TASK DETAILS
Could you repeat, word for word, only the lines from the one containing "With r²SCAN, we obtain for AgAuSn6" through the final line of the records below?

══ SUPPLIED MATERIAL ══

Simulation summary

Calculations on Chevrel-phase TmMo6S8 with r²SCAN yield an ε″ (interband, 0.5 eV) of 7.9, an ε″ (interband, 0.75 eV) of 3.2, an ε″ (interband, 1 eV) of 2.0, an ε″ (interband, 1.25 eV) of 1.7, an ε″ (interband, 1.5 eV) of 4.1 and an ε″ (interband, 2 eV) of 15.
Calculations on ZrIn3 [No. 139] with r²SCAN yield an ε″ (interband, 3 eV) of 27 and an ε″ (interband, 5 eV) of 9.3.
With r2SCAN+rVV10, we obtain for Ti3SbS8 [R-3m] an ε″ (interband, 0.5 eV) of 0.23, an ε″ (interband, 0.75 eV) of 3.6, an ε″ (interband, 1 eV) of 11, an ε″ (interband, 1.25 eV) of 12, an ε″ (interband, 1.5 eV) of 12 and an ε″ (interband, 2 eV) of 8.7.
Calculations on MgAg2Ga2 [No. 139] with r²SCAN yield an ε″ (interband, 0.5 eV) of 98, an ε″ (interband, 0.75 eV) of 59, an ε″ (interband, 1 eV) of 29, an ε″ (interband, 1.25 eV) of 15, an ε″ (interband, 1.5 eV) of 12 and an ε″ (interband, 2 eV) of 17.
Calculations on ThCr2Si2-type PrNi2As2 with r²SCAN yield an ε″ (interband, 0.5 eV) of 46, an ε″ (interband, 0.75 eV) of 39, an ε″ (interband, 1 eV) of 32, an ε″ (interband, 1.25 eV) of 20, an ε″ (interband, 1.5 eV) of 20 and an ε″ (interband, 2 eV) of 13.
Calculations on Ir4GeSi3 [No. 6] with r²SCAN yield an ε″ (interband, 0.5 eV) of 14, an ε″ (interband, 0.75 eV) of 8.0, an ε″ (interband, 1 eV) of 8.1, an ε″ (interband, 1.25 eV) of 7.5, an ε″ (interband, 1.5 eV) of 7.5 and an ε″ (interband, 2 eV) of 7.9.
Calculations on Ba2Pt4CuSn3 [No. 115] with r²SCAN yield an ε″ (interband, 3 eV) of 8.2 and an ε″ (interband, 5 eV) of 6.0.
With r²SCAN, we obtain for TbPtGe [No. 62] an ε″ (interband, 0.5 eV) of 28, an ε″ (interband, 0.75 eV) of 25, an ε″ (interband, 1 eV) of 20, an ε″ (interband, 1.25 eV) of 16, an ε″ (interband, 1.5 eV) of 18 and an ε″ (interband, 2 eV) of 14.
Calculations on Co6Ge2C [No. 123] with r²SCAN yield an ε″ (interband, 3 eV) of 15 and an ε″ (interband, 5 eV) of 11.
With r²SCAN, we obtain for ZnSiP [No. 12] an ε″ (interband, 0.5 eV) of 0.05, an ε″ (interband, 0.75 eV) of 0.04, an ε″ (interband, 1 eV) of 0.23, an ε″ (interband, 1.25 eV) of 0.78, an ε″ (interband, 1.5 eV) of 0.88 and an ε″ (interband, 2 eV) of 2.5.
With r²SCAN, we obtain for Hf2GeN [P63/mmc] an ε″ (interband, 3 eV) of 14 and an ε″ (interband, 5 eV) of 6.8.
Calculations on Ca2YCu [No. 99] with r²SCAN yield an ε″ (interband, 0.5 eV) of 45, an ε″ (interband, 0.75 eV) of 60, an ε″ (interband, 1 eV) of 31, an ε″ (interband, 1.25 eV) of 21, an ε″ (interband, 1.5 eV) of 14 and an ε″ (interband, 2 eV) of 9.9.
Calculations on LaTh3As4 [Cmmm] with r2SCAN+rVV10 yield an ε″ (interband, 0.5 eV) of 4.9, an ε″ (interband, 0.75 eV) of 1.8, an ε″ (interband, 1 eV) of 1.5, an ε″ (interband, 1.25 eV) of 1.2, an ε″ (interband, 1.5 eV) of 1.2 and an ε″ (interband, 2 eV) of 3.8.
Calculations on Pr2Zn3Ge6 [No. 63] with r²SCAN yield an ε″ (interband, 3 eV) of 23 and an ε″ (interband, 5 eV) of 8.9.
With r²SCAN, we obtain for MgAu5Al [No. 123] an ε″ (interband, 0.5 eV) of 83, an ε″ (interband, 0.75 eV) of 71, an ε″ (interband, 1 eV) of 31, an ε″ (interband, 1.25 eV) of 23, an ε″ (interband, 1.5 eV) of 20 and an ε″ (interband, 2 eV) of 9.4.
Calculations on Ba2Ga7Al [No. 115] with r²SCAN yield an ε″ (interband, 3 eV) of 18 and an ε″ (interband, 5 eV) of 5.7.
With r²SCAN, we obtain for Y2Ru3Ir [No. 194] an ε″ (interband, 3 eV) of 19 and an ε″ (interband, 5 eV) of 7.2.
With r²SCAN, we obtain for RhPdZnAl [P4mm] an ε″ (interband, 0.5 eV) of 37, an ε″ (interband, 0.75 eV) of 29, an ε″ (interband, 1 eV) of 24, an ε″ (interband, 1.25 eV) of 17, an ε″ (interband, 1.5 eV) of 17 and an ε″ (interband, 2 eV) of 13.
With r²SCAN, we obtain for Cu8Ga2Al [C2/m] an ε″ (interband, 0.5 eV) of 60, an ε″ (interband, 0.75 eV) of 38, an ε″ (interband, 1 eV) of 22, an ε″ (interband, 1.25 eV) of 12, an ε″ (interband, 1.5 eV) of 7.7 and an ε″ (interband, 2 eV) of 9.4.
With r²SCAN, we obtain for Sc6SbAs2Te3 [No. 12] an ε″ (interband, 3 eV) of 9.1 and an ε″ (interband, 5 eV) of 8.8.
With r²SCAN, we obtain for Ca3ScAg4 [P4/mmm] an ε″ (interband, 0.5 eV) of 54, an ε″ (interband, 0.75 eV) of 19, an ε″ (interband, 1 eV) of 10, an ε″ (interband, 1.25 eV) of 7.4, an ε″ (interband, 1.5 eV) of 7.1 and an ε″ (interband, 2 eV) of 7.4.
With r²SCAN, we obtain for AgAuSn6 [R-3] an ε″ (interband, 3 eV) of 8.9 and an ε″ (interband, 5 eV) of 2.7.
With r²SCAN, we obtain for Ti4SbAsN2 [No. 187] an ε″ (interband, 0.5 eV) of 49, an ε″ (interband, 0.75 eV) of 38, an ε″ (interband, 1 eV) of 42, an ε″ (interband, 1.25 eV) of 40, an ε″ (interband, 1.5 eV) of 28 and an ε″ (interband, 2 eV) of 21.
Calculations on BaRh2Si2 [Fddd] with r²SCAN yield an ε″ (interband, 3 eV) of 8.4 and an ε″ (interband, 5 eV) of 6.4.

═══

EXERCISE OUTPUT
With r²SCAN, we obtain for AgAuSn6 [R-3] an ε″ (interband, 3 eV) of 8.9 and an ε″ (interband, 5 eV) of 2.7.
With r²SCAN, we obtain for Ti4SbAsN2 [No. 187] an ε″ (interband, 0.5 eV) of 49, an ε″ (interband, 0.75 eV) of 38, an ε″ (interband, 1 eV) of 42, an ε″ (interband, 1.25 eV) of 40, an ε″ (interband, 1.5 eV) of 28 and an ε″ (interband, 2 eV) of 21.
Calculations on BaRh2Si2 [Fddd] with r²SCAN yield an ε″ (interband, 3 eV) of 8.4 and an ε″ (interband, 5 eV) of 6.4.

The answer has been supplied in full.